ABOUT THIS EXERCISE ::
Once the line with "[RPBE] Ca₃AgSi₃(20-1) slab" is found in the entries below, repeat it and each following line exactly, up to and including the line with "ΔE (vs. Fm-3m phase): 27.90 meV per atom". Add no other lines.

AVAILABLE DATA ::
[Start of Attachment]
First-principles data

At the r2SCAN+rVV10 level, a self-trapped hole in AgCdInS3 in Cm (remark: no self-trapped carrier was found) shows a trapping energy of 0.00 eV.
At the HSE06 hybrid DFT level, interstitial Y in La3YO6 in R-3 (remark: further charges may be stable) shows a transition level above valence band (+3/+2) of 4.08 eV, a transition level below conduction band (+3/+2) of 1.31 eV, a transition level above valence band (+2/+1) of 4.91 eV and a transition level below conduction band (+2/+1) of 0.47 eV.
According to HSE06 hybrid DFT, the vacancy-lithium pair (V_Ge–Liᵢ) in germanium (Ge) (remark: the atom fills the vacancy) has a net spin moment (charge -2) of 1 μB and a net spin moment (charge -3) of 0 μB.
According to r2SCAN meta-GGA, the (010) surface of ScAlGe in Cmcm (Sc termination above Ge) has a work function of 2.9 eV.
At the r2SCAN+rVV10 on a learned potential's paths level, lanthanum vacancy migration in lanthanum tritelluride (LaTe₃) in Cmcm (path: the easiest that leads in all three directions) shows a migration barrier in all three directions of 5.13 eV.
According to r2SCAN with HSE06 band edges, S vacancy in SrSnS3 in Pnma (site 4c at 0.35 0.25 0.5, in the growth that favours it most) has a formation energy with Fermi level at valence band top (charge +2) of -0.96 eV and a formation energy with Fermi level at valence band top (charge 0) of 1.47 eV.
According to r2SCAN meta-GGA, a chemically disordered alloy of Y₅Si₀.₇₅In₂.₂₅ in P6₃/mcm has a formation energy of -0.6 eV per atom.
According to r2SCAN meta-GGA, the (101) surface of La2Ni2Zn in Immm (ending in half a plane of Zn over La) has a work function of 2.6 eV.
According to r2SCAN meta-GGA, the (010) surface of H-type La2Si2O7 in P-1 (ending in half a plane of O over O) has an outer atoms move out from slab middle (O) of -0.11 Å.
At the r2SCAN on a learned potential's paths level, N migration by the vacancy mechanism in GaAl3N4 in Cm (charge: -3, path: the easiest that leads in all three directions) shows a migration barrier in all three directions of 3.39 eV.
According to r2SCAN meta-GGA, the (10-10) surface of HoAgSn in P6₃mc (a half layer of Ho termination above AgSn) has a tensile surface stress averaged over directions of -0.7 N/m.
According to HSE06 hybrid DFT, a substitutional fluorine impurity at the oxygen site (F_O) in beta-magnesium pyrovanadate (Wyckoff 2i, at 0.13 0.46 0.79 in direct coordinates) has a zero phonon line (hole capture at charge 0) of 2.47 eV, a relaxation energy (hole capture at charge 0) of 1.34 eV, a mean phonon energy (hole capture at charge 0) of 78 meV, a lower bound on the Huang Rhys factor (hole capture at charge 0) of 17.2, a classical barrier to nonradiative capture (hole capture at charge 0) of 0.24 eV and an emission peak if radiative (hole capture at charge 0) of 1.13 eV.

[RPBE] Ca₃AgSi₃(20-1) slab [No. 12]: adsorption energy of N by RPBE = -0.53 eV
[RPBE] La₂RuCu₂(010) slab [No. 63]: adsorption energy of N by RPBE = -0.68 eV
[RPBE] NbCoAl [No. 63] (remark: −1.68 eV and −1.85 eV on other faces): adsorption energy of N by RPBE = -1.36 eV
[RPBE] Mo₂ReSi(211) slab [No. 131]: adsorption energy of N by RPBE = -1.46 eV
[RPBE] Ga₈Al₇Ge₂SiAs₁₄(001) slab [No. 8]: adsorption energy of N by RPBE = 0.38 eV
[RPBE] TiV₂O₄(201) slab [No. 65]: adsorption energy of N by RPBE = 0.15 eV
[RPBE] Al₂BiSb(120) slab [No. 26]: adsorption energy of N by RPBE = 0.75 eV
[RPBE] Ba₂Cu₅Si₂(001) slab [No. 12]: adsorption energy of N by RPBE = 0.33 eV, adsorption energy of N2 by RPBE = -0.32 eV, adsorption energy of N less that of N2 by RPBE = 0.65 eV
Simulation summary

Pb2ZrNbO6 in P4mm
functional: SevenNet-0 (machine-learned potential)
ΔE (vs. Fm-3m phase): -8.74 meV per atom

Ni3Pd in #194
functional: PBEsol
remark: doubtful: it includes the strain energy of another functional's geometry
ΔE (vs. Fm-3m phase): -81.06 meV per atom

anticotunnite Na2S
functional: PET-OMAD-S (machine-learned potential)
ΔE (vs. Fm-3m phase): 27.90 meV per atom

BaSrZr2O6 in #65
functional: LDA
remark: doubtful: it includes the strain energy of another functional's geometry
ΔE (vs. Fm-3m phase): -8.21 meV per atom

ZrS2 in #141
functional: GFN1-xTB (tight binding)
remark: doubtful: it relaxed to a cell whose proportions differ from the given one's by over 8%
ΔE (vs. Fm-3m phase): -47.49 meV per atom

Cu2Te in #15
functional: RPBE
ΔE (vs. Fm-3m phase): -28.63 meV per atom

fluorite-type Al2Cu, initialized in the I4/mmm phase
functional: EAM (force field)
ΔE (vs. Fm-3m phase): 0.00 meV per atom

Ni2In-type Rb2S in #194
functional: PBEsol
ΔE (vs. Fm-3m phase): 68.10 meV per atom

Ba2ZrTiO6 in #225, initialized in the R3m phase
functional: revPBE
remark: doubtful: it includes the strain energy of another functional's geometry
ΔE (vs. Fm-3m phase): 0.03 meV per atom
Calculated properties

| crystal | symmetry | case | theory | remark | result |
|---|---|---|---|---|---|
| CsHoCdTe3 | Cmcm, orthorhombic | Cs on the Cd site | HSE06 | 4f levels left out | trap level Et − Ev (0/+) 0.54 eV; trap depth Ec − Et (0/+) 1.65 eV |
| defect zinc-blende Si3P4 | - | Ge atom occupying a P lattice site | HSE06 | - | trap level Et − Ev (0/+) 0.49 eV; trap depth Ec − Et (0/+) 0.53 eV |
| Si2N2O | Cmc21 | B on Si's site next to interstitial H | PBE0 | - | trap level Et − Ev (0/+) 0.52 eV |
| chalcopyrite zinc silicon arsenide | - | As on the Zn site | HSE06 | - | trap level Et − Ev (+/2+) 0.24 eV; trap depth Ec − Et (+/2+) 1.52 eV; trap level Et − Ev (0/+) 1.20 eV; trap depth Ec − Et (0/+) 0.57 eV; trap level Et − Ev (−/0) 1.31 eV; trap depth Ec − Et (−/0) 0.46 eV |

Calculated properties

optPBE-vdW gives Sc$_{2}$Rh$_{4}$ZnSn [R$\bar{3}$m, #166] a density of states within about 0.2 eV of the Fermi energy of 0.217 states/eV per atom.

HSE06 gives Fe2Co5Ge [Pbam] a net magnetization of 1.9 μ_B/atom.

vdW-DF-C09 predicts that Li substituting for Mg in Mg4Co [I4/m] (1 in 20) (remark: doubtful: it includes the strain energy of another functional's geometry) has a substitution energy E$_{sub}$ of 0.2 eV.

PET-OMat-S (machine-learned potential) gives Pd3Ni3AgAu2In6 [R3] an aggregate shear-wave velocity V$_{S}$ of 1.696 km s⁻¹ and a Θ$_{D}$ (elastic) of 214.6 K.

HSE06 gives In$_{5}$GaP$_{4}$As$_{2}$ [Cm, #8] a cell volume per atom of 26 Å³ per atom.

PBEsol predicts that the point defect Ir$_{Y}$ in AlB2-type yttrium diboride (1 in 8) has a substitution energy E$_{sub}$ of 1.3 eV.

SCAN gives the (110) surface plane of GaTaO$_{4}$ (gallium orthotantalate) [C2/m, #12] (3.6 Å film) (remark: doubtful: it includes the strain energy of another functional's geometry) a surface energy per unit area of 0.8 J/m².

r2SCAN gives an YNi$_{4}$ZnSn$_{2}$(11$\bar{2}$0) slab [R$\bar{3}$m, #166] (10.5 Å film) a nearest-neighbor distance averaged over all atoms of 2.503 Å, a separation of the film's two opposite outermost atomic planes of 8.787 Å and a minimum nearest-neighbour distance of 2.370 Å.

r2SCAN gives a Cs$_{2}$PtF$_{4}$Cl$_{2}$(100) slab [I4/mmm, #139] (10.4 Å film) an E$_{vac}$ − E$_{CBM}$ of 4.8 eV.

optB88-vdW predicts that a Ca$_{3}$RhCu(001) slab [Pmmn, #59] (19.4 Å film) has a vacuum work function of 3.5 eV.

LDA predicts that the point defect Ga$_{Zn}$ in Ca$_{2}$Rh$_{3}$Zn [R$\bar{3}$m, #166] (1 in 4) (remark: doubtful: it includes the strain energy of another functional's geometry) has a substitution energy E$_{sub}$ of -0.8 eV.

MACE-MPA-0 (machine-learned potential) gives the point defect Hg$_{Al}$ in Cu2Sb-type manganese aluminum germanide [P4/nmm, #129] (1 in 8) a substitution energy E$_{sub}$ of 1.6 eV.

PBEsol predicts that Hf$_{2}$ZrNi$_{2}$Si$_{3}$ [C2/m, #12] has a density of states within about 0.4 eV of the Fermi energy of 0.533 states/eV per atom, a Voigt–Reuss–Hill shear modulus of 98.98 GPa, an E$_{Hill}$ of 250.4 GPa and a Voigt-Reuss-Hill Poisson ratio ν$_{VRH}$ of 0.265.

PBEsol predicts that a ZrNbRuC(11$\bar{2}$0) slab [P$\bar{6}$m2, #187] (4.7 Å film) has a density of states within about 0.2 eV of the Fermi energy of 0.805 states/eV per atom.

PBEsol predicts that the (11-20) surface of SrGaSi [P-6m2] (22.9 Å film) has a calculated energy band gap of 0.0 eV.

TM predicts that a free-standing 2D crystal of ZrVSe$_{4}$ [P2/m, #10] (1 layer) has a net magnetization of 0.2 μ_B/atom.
[End of Attachment]
RESPONSE BELOW ::
[RPBE] Ca₃AgSi₃(20-1) slab [No. 12]: adsorption energy of N by RPBE = -0.53 eV
[RPBE] La₂RuCu₂(010) slab [No. 63]: adsorption energy of N by RPBE = -0.68 eV
[RPBE] NbCoAl [No. 63] (remark: −1.68 eV and −1.85 eV on other faces): adsorption energy of N by RPBE = -1.36 eV
[RPBE] Mo₂ReSi(211) slab [No. 131]: adsorption energy of N by RPBE = -1.46 eV
[RPBE] Ga₈Al₇Ge₂SiAs₁₄(001) slab [No. 8]: adsorption energy of N by RPBE = 0.38 eV
[RPBE] TiV₂O₄(201) slab [No. 65]: adsorption energy of N by RPBE = 0.15 eV
[RPBE] Al₂BiSb(120) slab [No. 26]: adsorption energy of N by RPBE = 0.75 eV
[RPBE] Ba₂Cu₅Si₂(001) slab [No. 12]: adsorption energy of N by RPBE = 0.33 eV, adsorption energy of N2 by RPBE = -0.32 eV, adsorption energy of N less that of N2 by RPBE = 0.65 eV
Simulation summary

Pb2ZrNbO6 in P4mm
functional: SevenNet-0 (machine-learned potential)
ΔE (vs. Fm-3m phase): -8.74 meV per atom

Ni3Pd in #194
functional: PBEsol
remark: doubtful: it includes the strain energy of another functional's geometry
ΔE (vs. Fm-3m phase): -81.06 meV per atom

anticotunnite Na2S
functional: PET-OMAD-S (machine-learned potential)
ΔE (vs. Fm-3m phase): 27.90 meV per atom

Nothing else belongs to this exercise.